■ YOUR GOAL
Extract the lines from the first line of the records below through the line containing "InScSe₂ & R3m", inclusive, and reproduce them exactly as written.

■ DATA FOR ANALYSIS
# Surrogate-model predictions (not calculations)

compound & symmetry & case & method & remark & result \\
\hline
Rb₂C₆O₄Br₂·2H₂O & P2₁/c & - & ML-r²SCAN+rVV10 & - & elastic shear modulus 10 GPa \\
Zn₃Co₆Ru & P2₁/m & (100) face & ML-RPBE & - & adsorption energy of atomic hydrogen at the GGA-RPBE level -0.3 eV \\
amorphous Si₀.₈₅Y₀.₁₅OxNy (N/(N+O) = 0.24) & - & - & ML-r2SCAN & a learned potential made the glass & formation energy per atom (ΔEf) -2.5 eV atom⁻¹ \\
InScSe₂ & R3m & F substituting for Se, growth conditions most conducive to defect formation & ML-r²SCAN+rVV10 with HSE06 band edges & further charges may be stable & formation energy with the Fermi level at midgap 1.2 eV \\
TiCuGdLaO₆ & Pc & - & ML-r²SCAN+U & - & elastic shear modulus 71 GPa \\
CoFe₄Ti₂Zr & R3m & - & ML-r2SCAN & - & formation energy -0.2 eV atom⁻¹ \\
SnCd₂Ni₃ & P4mm & (100) face & ML-r2SCAN & - & surface energy σ 1.2 J/m2 \\
ScBaSi & P4/nmm & - & ML-r²SCAN+rVV10 & - & formation energy -0.6 eV atom⁻¹ \\
Ga₂Co₂Ta₃ & I4/mmm & - & ML-r2SCAN & - & elastic shear modulus 73 GPa \\
In₆Sb₂AsP₃ & P1 & - & ML-HSE06+D3 & - & estimated Eg 0.8 eV \\
LaSbO4 & C2/c & (110) surface, from the bulk band edges & ML-HSE06 & - & ionization energy 6.2 eV \\
tetragonal NbP(001)/half-Heusler HoNiSb(100) & - & - & ML-r²SCAN+rVV10 with HSE06 band edges & this method failed a lab check; 4f levels left out & Ec − EF at the interface 0.2 eV \\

Output of a DFT surrogate for materials that may not exist (not calculations).

Calculations on a HfSi2 contact on ZnO (10-10) with ML-DFT (r2SCAN) yield an interface energy of -1.88 J/m^2. With ML-DFT (r2SCAN), we obtain for Pt7Zr (I4/mmm, no. 139) a plasma frequency ω_p of 4.53 eV.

FeNiGe (P$\bar{6}$2m) by ML-r2SCAN -> ρλ 28.4 ×10⁻¹⁶ Ω m²
Al$_3$Ti$_4$Ta$_2$NbO$_{20}$ (R$\bar{3}$m) by ML-r²SCAN+U -> hole density-of-states effective mass 3.36 m0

# Values estimated by a neural network for real and hypothetical materials

1. hexagonal Hf(0001) contact on cubic ZnS(110), coincidence cell 3: ML-r2SCAN+rVV10 with HSE06 band edges (remark: this method failed a lab check) Schottky barrier Φ_n 0.78 eV
2. (001) orthorhombic K1 Sb1 Si1 surface (Pnma): ML-r2SCAN ionization potential (IP) 3.70 eV
3. tetragonal Pd1 Ru1 Si1 (P4/nmm): ML-HSE06 estimated bandgap energy 0.00 eV
4. triclinic B4 K1 O10 Tl3 Zn2 (P-1): ML-HSE06 high-frequency relative permittivity 3.21
5. La3IrPt2C3 (P-62m): ML-HSE06 estimated bandgap energy 0.00 eV
6. a-SiO₂/(U,Tc)O_x/a-HfO₂ (U:Tc = 75:25 in the interlayer): ML-r2SCAN (remark: a learned potential made the glass; this method failed a lab check; the HfO2 is largely crystalline) threshold voltage shift -0.268 V
7. tetragonal Au4 Rh5 (I4/mmm): ML-r2SCAN modulus of rigidity 60 GPa
8. (110) cubic O7 Pt2 Sm2 surface (Fd-3m): ML-r2SCAN (remark: 4f levels left out) ionization potential (IP) 4.39 eV
9. orthorhombic Hf1 O2 (Pca2₁), F at the O position, under the most favorable growth conditions for the defect: ML-r2SCAN with HSE06 band edges (remark: further charges may be stable) defect formation energy E^f for a mid-gap Fermi level -1.41 eV
10. orthorhombic CrB(111) covered by zinc-blende AlSb(110): ML-r2SCAN+rVV10 (remark: this method failed a lab check) W_sep 1.80 J m-2
11. LaNiPb3 (Cmmm), (010) surface: an ML model of the study of adsorption in HSE06+D4 (starting from r2SCAN's structures) H adsorption energy (HSE06+D4) -0.28 eV
12. (01-1) triclinic C₃₀H₃₀N₆O₄ surface (P-1), from the bulk band edges: ML-r2SCAN ionization potential (IP) 5.36 eV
Au2ZrAsP (space group P4/nmm, no. 129), (112) surface by ML-DFT (r2SCAN) → adsorption energy of H2O by r2SCAN -0.8 eV
interface of NaNbO3 with KTa0.75Nb0.25O3, coherently strained to (001)-oriented SrTiO3 by an ML model of a dielectric-dependent hybrid + spin-orbit coupling (remark: this method failed a lab check) → hole barrier from the first layer into the second 0.0 eV
amorphous SiO2/HfO2 stack with an oxide layer whose cations are 75% yttrium and 25% uranium by ML-DFT (r2SCAN) (remark: a learned potential made the glass; this method failed a lab check; the HfO2 is largely crystalline) → threshold shift -0.28 V
YRh5 on 6H-SiC(0001) by ML-r²SCAN with HSE06 band edges (remark: this method failed a lab check) → electron barrier 1.1 eV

{"formula": "Bi(0001) in contact with tetragonal zirconia-structured ZrO2(001)", "xc": "ML-r2SCAN+rVV10", "remark": "this method failed a lab check", "work of separation [J/m²]": 0.35}
{"formula": "Be(0001) in contact with TaSi2(11−21)", "xc": "ML-r2SCAN+rVV10", "remark": "this method failed a lab check", "work of separation [J/m²]": 3.00}
{"formula": "Ta(110) in contact with NbC(001)", "xc": "ML-r2SCAN+rVV10", "remark": "this method failed a lab check", "work of separation [J/m²]": 3.88}
{"formula": "Ni(001) on TiSi(001) (FeB structure)", "xc": "ML-r2SCAN+rVV10", "remark": "this method failed a lab check", "work of separation [J/m²]": 4.30}
{"formula": "Ru(0001) in contact with Al2SiO5(001)", "xc": "ML-r2SCAN+rVV10", "remark": "this method failed a lab check", "work of separation [J/m²]": 1.12}
{"formula": "Bi(0001) on W2C(101) (ζ-Fe2N structure)", "xc": "ML-r2SCAN+rVV10", "remark": "this method failed a lab check", "work of separation [J/m²]": 1.67}
{"formula": "Os(0001) in contact with B-terminated MoB2(0001)", "xc": "ML-r2SCAN+rVV10", "remark": "this method failed a lab check", "work of separation [J/m²]": 4.51}
{"formula": "Ir(111) in contact with TiSi-terminated Ti5Si3(0001)", "xc": "ML-r2SCAN+rVV10", "remark": "this method failed a lab check", "work of separation [J/m²]": 5.00}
According to ML-r²SCAN+rVV10, non-crystalline P–Sn–W–O (19.3 at.% P, 5.5 at.% Sn, 4 at.% W and 71.2 at.% O) (remark: a learned potential made the glass) has a formation energy of -2.2 eV/atom.
At the ML-r²SCAN with HSE06 band edges level, O-site F in HgCdO2 (R-3m) (remark: further charges may be stable) shows a transition level above valence band (+1/0) of 1.7 eV.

Properties predicted by machine learning (not simulated directly):

In0.9375Ga0.0625As0.9375Sb0.0625/Al0.8125Ga0.1875As0.1875Sb0.8125 interface grown on InP0.625Sb0.375(001)
functional: ML-HSE06 with spin–orbit coupling
remark: this method failed a lab check
VBO (In0.9375Ga0.0625As0.9375Sb0.0625 relative to Al0.8125Ga0.1875As0.1875Sb0.8125): -0.1 eV

Ni4B3/diamond (001) interface
functional: ML-r²SCAN
interfacial energy γ: 3.8 J/m2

{"formula": "K2PtP2", "sg": "Pmc21", "xc": "ML-DFT-r2SCAN", "direction-averaged phonon thermal conductivity of the isotopically pure crystal at room temperature from the Boltzmann transport equation with r2SCAN [W/m·K]": 0.91}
Estimates, from a fitted model

# ML-estimated band gap [eV]; ML-estimated thermal conductivity κ [W/(m K)]; ML-estimated hardness [GPa]; ML-estimated volume per atom [Å³]
In0.53Ga0.37Al0.1As0.99P0.01 0.96, 4.7, 4.7, 25.2
Pr2Sn1.95Pb0.05O7 4.14, 3.3, 11, 13.47
Sr3W4O11 0.53, 9, 11, 12.97
trigonal Mg3TeP2Pb3S0.1O13.9 (space group P321) 3.97, 1.2, 4.1, 13.72
F2 6.13, 2.3, 0.52, 15.15
Mg1.05Ga1.94Cu0.02O4 4.53, 10, 13, 10.18
TmLaCaSe4 2.09, 1.2, 2.4, 26.6
Ag0.8Li0.2AsS2 2.16, 0.50, 1.1, 21.5
Li4Al4Si19 0.79, 9, 6.8, 18.46
Ce0.95La0.05O1.9 3.24, 9, 9, 13.50
H6PtI5.4Br0.6O20 2.26, 1.1, 2.3, 13.17
Rb2Sr4Nd2Re2O15 2.30, 1.3, 5.4, 15.30
ZnSrTeF 2.29, 1.6, 2.4, 22.4
P0.99Sb0.01 0.37, 19, 3.9, 19.92
cubic N0.26P0.74 (space group Fd-3m) 0.94, 18, 8, 16.13
tetragonal VGd2O4 (space group I4/mmm) 1.89, 3.3, 9, 13.03
AlAgSiSe4 2.90, 0.71, 3.2, 24.0
ZnS0.97O0.03 3.48, 11, 2.3, 19.57
K0.5Cs1.5AuAgBr6 1.42, 0.45, 0.80, 34.2
EuAs2BiO8 3.14, 2.9, 5.5, 13.58
Pb3Nd3NO10 2.75, 1.0, 3.1, 16.12
GaP3O9 7.30, 3.2, 6.8, 13.34
ZnK2GeS4 3.44, 1.4, 1.6, 24.6
AsSe3 1.79, 1.4, 0.46, 27.2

Approximate values from a learned model for real and hypothetical materials.

* Sr3Sb2O8 in Pc: ML-HSE06 hybrid DFT average volume per atom 14.8 A^3/atom
* Sn2IrO2(BO3) in P21/c: ML-HSE06 hybrid DFT average volume per atom 14.1 A^3/atom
Estimates, from a fitted model

Columns: ML-estimated lattice constant c [Å]; ML-estimated thermal conductivity [W/(m K)]; ML-estimated enthalpy of formation [eV/atom]
Ce2SbGe2 [P4/mbm] | 7.00 3.44 -0.9
hexagonal As(SbW)$_3$ [P6$_3$/m, no. 176] | 6.22 5.6 -0.02
tetragonal CsCe$_2$FeS$_5$ [I4/mcm, no. 140] | 12.61 0.93 -1.8
hexagonal RbCoP$_3$S$_9$ [P$\bar{6}$c2, no. 188] | 12.15 1.42 -0.57
AgTi2Sb3O12 [R-3c] | 13.45 3.40 -2.0
Sr3LuN3 [P63/m] | 6.92 2.20 -1.1
tetragonal CeMnSn$_3$ [I4mm, no. 107] | 9.66 4.63 -0.48
hexagonal BaAlB [P$\bar{6}$m2, no. 187] | 7.18 6.0 -0.21
tetragonal Tl$_5$Cd$_2$I$_4$Br$_5$ [I4/mcm, no. 140] | 10.52 0.283 -0.8
tetragonal ZnMnAs$_2$ [I4/mmm, no. 139] | 9.35 6.8 -0.29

■ TASK RESPONSE
# Surrogate-model predictions (not calculations)

compound & symmetry & case & method & remark & result \\
\hline
Rb₂C₆O₄Br₂·2H₂O & P2₁/c & - & ML-r²SCAN+rVV10 & - & elastic shear modulus 10 GPa \\
Zn₃Co₆Ru & P2₁/m & (100) face & ML-RPBE & - & adsorption energy of atomic hydrogen at the GGA-RPBE level -0.3 eV \\
amorphous Si₀.₈₅Y₀.₁₅OxNy (N/(N+O) = 0.24) & - & - & ML-r2SCAN & a learned potential made the glass & formation energy per atom (ΔEf) -2.5 eV atom⁻¹ \\
InScSe₂ & R3m & F substituting for Se, growth conditions most conducive to defect formation & ML-r²SCAN+rVV10 with HSE06 band edges & further charges may be stable & formation energy with the Fermi level at midgap 1.2 eV \\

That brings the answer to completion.